▶ [What is expected]
Report back each line of the records that contains the string "pressurized".

▶ [Entries provided]

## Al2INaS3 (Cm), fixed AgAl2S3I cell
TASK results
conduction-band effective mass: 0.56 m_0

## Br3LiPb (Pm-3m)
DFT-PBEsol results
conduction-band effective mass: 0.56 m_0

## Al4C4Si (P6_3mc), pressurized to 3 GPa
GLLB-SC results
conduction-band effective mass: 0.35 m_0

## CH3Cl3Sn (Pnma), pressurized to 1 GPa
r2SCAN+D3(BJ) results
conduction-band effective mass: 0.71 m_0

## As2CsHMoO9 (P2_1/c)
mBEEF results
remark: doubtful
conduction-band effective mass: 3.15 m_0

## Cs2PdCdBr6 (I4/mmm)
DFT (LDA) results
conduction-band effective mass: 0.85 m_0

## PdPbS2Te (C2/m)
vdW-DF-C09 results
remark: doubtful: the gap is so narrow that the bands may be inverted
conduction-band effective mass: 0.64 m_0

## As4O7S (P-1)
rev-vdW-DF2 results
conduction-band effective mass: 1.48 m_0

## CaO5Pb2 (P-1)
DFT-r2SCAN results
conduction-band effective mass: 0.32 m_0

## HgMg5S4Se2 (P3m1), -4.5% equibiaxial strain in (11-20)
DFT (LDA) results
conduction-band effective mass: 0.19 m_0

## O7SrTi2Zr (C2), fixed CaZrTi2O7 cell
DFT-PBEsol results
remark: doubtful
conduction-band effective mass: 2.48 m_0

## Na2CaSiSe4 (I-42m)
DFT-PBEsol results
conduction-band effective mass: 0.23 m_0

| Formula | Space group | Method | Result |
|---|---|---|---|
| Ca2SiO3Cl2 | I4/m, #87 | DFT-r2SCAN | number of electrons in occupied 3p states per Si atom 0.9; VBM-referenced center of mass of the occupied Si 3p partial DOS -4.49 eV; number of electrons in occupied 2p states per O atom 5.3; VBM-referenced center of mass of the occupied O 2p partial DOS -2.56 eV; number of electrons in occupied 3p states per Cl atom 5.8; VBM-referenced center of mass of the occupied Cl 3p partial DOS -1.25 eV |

▶ [Reply]
## Al4C4Si (P6_3mc), pressurized to 3 GPa
## CH3Cl3Sn (Pnma), pressurized to 1 GPa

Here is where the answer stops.